**Requirement**.
Set down all of the data exactly as it appears.

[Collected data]
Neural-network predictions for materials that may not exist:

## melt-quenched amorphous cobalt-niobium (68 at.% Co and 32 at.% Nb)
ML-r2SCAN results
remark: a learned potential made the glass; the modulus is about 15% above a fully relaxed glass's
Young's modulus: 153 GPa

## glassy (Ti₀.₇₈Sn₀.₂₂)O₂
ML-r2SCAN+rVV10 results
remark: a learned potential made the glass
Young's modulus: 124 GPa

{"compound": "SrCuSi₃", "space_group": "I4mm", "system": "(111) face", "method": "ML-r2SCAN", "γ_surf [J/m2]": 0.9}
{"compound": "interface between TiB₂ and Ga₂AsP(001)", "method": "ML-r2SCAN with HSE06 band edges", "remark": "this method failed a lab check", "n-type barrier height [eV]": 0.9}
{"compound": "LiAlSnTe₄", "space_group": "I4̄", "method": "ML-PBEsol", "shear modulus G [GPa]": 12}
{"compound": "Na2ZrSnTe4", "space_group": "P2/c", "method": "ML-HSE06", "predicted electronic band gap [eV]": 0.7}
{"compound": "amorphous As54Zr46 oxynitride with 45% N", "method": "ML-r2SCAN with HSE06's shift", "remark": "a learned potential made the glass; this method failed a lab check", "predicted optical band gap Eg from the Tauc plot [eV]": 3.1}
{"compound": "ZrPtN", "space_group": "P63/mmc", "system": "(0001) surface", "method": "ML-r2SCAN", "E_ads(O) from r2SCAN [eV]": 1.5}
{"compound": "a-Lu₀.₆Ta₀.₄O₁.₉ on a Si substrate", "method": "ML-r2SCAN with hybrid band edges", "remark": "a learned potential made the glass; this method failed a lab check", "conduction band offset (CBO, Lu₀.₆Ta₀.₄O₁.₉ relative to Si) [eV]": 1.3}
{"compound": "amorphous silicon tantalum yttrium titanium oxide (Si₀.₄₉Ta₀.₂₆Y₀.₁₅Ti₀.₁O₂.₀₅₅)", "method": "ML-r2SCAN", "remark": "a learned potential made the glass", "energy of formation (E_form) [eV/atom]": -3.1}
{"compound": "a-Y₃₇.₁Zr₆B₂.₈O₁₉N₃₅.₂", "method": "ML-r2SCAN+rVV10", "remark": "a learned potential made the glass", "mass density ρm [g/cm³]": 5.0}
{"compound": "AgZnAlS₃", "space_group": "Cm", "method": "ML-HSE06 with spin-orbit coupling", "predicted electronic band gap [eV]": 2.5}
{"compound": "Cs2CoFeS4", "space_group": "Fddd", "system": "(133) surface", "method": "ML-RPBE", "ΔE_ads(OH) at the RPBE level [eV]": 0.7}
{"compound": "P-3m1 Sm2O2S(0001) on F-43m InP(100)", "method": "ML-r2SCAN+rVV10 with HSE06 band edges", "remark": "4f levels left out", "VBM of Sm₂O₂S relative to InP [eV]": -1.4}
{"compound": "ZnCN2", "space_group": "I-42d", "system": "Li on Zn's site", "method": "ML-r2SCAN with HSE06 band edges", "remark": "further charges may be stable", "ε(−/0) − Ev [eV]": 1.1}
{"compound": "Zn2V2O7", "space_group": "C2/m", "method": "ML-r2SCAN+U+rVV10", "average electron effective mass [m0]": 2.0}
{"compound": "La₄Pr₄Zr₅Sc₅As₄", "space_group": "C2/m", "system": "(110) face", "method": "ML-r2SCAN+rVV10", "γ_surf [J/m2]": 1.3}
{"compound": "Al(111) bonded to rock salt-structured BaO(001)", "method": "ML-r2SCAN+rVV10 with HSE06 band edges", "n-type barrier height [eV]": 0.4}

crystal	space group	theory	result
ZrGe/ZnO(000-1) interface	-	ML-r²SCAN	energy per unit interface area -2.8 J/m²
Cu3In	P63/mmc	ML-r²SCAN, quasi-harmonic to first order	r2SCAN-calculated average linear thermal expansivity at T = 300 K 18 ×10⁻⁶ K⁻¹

**Answer space**.
Neural-network predictions for materials that may not exist:

## melt-quenched amorphous cobalt-niobium (68 at.% Co and 32 at.% Nb)
ML-r2SCAN results
remark: a learned potential made the glass; the modulus is about 15% above a fully relaxed glass's
Young's modulus: 153 GPa

## glassy (Ti₀.₇₈Sn₀.₂₂)O₂
ML-r2SCAN+rVV10 results
remark: a learned potential made the glass
Young's modulus: 124 GPa

{"compound": "SrCuSi₃", "space_group": "I4mm", "system": "(111) face", "method": "ML-r2SCAN", "γ_surf [J/m2]": 0.9}
{"compound": "interface between TiB₂ and Ga₂AsP(001)", "method": "ML-r2SCAN with HSE06 band edges", "remark": "this method failed a lab check", "n-type barrier height [eV]": 0.9}
{"compound": "LiAlSnTe₄", "space_group": "I4̄", "method": "ML-PBEsol", "shear modulus G [GPa]": 12}
{"compound": "Na2ZrSnTe4", "space_group": "P2/c", "method": "ML-HSE06", "predicted electronic band gap [eV]": 0.7}
{"compound": "amorphous As54Zr46 oxynitride with 45% N", "method": "ML-r2SCAN with HSE06's shift", "remark": "a learned potential made the glass; this method failed a lab check", "predicted optical band gap Eg from the Tauc plot [eV]": 3.1}
{"compound": "ZrPtN", "space_group": "P63/mmc", "system": "(0001) surface", "method": "ML-r2SCAN", "E_ads(O) from r2SCAN [eV]": 1.5}
{"compound": "a-Lu₀.₆Ta₀.₄O₁.₉ on a Si substrate", "method": "ML-r2SCAN with hybrid band edges", "remark": "a learned potential made the glass; this method failed a lab check", "conduction band offset (CBO, Lu₀.₆Ta₀.₄O₁.₉ relative to Si) [eV]": 1.3}
{"compound": "amorphous silicon tantalum yttrium titanium oxide (Si₀.₄₉Ta₀.₂₆Y₀.₁₅Ti₀.₁O₂.₀₅₅)", "method": "ML-r2SCAN", "remark": "a learned potential made the glass", "energy of formation (E_form) [eV/atom]": -3.1}
{"compound": "a-Y₃₇.₁Zr₆B₂.₈O₁₉N₃₅.₂", "method": "ML-r2SCAN+rVV10", "remark": "a learned potential made the glass", "mass density ρm [g/cm³]": 5.0}
{"compound": "AgZnAlS₃", "space_group": "Cm", "method": "ML-HSE06 with spin-orbit coupling", "predicted electronic band gap [eV]": 2.5}
{"compound": "Cs2CoFeS4", "space_group": "Fddd", "system": "(133) surface", "method": "ML-RPBE", "ΔE_ads(OH) at the RPBE level [eV]": 0.7}
{"compound": "P-3m1 Sm2O2S(0001) on F-43m InP(100)", "method": "ML-r2SCAN+rVV10 with HSE06 band edges", "remark": "4f levels left out", "VBM of Sm₂O₂S relative to InP [eV]": -1.4}
{"compound": "ZnCN2", "space_group": "I-42d", "system": "Li on Zn's site", "method": "ML-r2SCAN with HSE06 band edges", "remark": "further charges may be stable", "ε(−/0) − Ev [eV]": 1.1}
{"compound": "Zn2V2O7", "space_group": "C2/m", "method": "ML-r2SCAN+U+rVV10", "average electron effective mass [m0]": 2.0}
{"compound": "La₄Pr₄Zr₅Sc₅As₄", "space_group": "C2/m", "system": "(110) face", "method": "ML-r2SCAN+rVV10", "γ_surf [J/m2]": 1.3}
{"compound": "Al(111) bonded to rock salt-structured BaO(001)", "method": "ML-r2SCAN+rVV10 with HSE06 band edges", "n-type barrier height [eV]": 0.4}

crystal	space group	theory	result
ZrGe/ZnO(000-1) interface	-	ML-r²SCAN	energy per unit interface area -2.8 J/m²
Cu3In	P63/mmc	ML-r²SCAN, quasi-harmonic to first order	r2SCAN-calculated average linear thermal expansivity at T = 300 K 18 ×10⁻⁶ K⁻¹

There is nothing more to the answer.